* **Task instructions**: Every line of the entries below from the one containing "5. Nb2ReZn (No." to the one containing "Y₆O₅F₈ [P2₁/c]; r2SCAN;", both ends included, must be written out exactly. No other line belongs in the answer.
BEGIN Data to process
Computed values

1. ScZrCu6 (No. 123): HSE06 (remark: doubtful: it includes the strain energy of another functional's geometry) ΔHf 0.1 eV per atom
2. SrPbSO6 (P312): LDA ΔHf -1.7 eV per atom
3. RbCrF6 (No. 148): LDA (remark: doubtful: it includes the strain energy of another functional's geometry) ΔHf -2.7 eV per atom
4. ordered Mg0.75Zn0.25Cl2 (No. 5): WC (remark: doubtful: it includes the strain energy of another functional's geometry) ΔHf -1.7 eV per atom
5. Nb2ReZn (No. 123): PBEsol ΔHf -0.1 eV per atom
6. Y4AsS3 (No. 139): PBEsol ΔHf -2.0 eV per atom
7. RuW2N3 (No. 8): PBEsol ΔHf -0.2 eV per atom
8. ordered Mg0.2Zn0.8S (No. 119): LDA ΔHf -1.0 eV per atom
Simulation summary

TaRhIrPd [Pmmm]; r2SCAN; reflectance at 450 nm: 62 %; reflectance at 550 nm: 62 %; reflectance at 633 nm: 57 %; reflectance at 650 nm: 56 %
La₂NiAu [P2₁/m]; r2SCAN; N(E_F) including spin-orbit coupling: 0.78 per eV per atom
Sr4CaTa3O12 [Im-3m]; r2SCAN (remark: metallic, and in good metals electrons carry most of the heat); ratio of bulk to shear moduli (K/G): 1.94; longitudinal speed of sound: 6.33 km s⁻¹; shear sound velocity: 3.50 km s⁻¹; average sound velocity: 3.90 km s⁻¹; T_Debye: 485 K; minimum lattice thermal conductivity: 1.3 W m⁻¹ K⁻¹
Y₆O₅F₈ [P2₁/c]; r2SCAN; electron effective mass along a: 1.9 m_0; m_e* along b: 2.0 m_0; electron effective mass along [001]: 5.3 m_0
AgHg(SO4)2 [C2/m]; r2SCAN shifted to the HSE06 gap; theoretical offset of the absorption onset above the band gap: 0.10 eV; direct-transition absorption onset at α = 10 × 10⁴ cm⁻¹: 1.80 eV; direct absorption coefficient at 589 nm: 11 per μm; η_max of an ideal 0.5 μm thick solar cell (direct transitions only): 25.5 %
Mn₂(BO₃)F [Pnma]; r2SCAN+U; shortest B–O bond length: 1.37 Å; shortest Mn–O bond length: 2.11 Å; shortest Mn–F bond length: 2.18 Å
ScGaO3 [Pnma]; r2SCAN shifted to the HSE06 gap; direct-transition absorption onset at α = 1 × 10⁴ cm⁻¹: 6.25 eV; theoretical offset of the absorption onset above the band gap: 0.03 eV; direct-transition absorption onset at α = 10 × 10⁴ cm⁻¹: 6.53 eV; direct absorption coefficient at 589 nm: 0.00 per μm; η_max of an ideal 0.5 μm thick solar cell (direct transitions only): 0.0 %
ordered BaTe₀.₅S₀.₅ [R-3m]; r2SCAN+rVV10; density of states effective mass for electrons: 1.0 m_0; N_c at 300 K: 2.6e+19 cm^-3; energy difference between the first and second conduction bands: 2.57 eV; hole eff. mass: 0.83 m_0; density of states effective mass of holes: 1.4 m_0; effective density of states in the valence band at 300 K: 4.3e+19 cm^-3
CdAt [P-3m1]; r2SCAN shifted to the HSE06 gap with spin–orbit coupling; refractive index n (λ → ∞): 2.68; high-frequency dielectric constant: 7.18; refractive index at 589 nm: 2.99; birefringence Δn at long wavelengths: 0.252; optical anisotropy Δn (589 nm): 0.304; direct-transition absorption onset at α = 1 × 10⁴ cm⁻¹: 1.21 eV
RhPt [R-3m]; r2SCAN; electric field gradient V_zz at Rh: -2.02 ×10²¹ V/m²; electric field gradient asymmetry η at the rhodium nucleus: 0.00
CsPbYBr₆ [P312]; r2SCAN+rVV10; enthalpy of formation: -1.8 eV atom⁻¹
AgGeIO₆ [P-31c]; r2SCAN; theoretical direct band gap with SOC: 0.65 eV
END Data to process
* **Exercise solution**:
5. Nb2ReZn (No. 123): PBEsol ΔHf -0.1 eV per atom
6. Y4AsS3 (No. 139): PBEsol ΔHf -2.0 eV per atom
7. RuW2N3 (No. 8): PBEsol ΔHf -0.2 eV per atom
8. ordered Mg0.2Zn0.8S (No. 119): LDA ΔHf -1.0 eV per atom
Simulation summary

TaRhIrPd [Pmmm]; r2SCAN; reflectance at 450 nm: 62 %; reflectance at 550 nm: 62 %; reflectance at 633 nm: 57 %; reflectance at 650 nm: 56 %
La₂NiAu [P2₁/m]; r2SCAN; N(E_F) including spin-orbit coupling: 0.78 per eV per atom
Sr4CaTa3O12 [Im-3m]; r2SCAN (remark: metallic, and in good metals electrons carry most of the heat); ratio of bulk to shear moduli (K/G): 1.94; longitudinal speed of sound: 6.33 km s⁻¹; shear sound velocity: 3.50 km s⁻¹; average sound velocity: 3.90 km s⁻¹; T_Debye: 485 K; minimum lattice thermal conductivity: 1.3 W m⁻¹ K⁻¹
Y₆O₅F₈ [P2₁/c]; r2SCAN; electron effective mass along a: 1.9 m_0; m_e* along b: 2.0 m_0; electron effective mass along [001]: 5.3 m_0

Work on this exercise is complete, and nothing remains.